- **Task details**: Your job with the data below: print everything from the line that holds "Sr2FeScAsO3 (space group" down to the line that holds "K<sub>3</sub>HoAc<sub>2</sub>Se<sub>6</sub> (space group", ends included, exactly, and nothing else.

- **Data listing**:

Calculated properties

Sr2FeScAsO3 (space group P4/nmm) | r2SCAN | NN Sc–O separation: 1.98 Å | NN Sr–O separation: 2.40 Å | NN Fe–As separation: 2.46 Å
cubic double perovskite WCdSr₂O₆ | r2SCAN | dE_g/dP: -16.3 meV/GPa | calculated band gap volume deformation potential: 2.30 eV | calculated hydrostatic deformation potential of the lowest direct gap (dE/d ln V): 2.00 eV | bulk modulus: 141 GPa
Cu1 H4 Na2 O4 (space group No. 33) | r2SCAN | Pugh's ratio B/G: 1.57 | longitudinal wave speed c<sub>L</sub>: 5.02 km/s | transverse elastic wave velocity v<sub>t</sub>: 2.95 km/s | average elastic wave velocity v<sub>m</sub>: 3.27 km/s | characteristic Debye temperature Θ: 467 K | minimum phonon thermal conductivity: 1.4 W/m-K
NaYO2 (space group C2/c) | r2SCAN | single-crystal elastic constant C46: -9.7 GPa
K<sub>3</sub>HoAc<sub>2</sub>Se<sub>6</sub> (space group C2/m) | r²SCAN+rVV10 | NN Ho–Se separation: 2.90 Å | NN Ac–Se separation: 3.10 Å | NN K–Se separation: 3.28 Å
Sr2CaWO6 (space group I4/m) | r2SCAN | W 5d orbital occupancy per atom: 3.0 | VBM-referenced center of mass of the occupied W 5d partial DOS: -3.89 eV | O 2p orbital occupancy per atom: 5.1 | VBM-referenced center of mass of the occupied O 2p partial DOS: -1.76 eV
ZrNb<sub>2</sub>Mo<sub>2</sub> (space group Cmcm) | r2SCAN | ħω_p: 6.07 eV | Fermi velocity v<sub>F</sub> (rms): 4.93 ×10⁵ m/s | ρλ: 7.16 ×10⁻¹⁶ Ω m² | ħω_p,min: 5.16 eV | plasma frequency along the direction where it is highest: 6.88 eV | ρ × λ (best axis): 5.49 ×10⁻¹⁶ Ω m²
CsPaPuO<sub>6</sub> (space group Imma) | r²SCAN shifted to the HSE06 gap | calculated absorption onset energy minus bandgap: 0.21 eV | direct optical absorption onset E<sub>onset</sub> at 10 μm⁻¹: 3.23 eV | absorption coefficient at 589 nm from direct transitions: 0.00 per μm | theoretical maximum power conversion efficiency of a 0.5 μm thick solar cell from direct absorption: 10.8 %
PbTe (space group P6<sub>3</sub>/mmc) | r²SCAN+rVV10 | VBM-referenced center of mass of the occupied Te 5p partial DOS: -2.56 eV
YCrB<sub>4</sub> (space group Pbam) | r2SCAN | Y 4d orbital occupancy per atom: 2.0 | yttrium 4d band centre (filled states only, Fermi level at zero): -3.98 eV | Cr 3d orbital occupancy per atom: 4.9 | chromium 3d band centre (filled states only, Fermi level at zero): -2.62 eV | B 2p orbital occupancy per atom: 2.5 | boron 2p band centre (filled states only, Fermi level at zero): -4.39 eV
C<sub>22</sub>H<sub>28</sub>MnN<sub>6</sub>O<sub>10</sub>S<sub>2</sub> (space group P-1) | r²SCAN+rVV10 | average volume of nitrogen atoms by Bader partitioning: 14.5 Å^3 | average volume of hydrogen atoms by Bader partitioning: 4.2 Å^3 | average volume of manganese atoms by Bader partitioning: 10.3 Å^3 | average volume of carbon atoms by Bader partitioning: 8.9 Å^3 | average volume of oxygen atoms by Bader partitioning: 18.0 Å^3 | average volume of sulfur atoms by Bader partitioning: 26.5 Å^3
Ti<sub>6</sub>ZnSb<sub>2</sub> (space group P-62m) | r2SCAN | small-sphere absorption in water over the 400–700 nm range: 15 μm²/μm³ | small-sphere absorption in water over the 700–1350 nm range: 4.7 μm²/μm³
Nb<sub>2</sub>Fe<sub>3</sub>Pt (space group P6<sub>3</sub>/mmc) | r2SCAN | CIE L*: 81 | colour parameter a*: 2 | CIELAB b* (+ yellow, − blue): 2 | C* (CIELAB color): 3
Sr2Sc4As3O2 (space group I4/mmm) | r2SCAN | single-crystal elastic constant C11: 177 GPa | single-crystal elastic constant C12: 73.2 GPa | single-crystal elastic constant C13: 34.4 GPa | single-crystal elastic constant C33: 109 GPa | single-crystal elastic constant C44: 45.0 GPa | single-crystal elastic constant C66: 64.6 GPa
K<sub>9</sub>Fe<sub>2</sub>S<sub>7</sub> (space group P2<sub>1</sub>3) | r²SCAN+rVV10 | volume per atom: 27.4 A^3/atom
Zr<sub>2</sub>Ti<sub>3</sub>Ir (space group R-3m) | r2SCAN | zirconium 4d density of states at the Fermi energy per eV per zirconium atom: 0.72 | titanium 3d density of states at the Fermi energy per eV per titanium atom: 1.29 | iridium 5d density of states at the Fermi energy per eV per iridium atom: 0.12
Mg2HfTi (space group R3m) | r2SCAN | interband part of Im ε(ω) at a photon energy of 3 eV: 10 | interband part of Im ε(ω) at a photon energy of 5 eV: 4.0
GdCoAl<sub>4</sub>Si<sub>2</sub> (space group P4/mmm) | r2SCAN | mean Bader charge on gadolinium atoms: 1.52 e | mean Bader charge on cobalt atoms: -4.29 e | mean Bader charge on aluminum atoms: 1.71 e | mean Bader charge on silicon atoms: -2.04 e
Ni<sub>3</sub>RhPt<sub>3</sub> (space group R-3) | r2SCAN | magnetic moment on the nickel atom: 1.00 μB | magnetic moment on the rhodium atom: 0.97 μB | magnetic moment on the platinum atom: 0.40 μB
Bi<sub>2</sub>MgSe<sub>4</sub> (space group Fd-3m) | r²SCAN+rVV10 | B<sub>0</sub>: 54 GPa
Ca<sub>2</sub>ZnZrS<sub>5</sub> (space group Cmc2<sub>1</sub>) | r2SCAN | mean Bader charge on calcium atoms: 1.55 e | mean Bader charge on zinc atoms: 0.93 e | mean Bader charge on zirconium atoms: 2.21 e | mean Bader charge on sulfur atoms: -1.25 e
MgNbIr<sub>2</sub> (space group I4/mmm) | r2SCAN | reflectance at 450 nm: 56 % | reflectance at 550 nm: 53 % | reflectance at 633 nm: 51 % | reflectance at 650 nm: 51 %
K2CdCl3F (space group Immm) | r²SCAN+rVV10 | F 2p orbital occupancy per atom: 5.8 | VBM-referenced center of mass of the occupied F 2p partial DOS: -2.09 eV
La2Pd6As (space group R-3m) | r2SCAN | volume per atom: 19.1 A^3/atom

- **Response to this exercise**:
Sr2FeScAsO3 (space group P4/nmm) | r2SCAN | NN Sc–O separation: 1.98 Å | NN Sr–O separation: 2.40 Å | NN Fe–As separation: 2.46 Å
cubic double perovskite WCdSr₂O₆ | r2SCAN | dE_g/dP: -16.3 meV/GPa | calculated band gap volume deformation potential: 2.30 eV | calculated hydrostatic deformation potential of the lowest direct gap (dE/d ln V): 2.00 eV | bulk modulus: 141 GPa
Cu1 H4 Na2 O4 (space group No. 33) | r2SCAN | Pugh's ratio B/G: 1.57 | longitudinal wave speed c<sub>L</sub>: 5.02 km/s | transverse elastic wave velocity v<sub>t</sub>: 2.95 km/s | average elastic wave velocity v<sub>m</sub>: 3.27 km/s | characteristic Debye temperature Θ: 467 K | minimum phonon thermal conductivity: 1.4 W/m-K
NaYO2 (space group C2/c) | r2SCAN | single-crystal elastic constant C46: -9.7 GPa
K<sub>3</sub>HoAc<sub>2</sub>Se<sub>6</sub> (space group C2/m) | r²SCAN+rVV10 | NN Ho–Se separation: 2.90 Å | NN Ac–Se separation: 3.10 Å | NN K–Se separation: 3.28 Å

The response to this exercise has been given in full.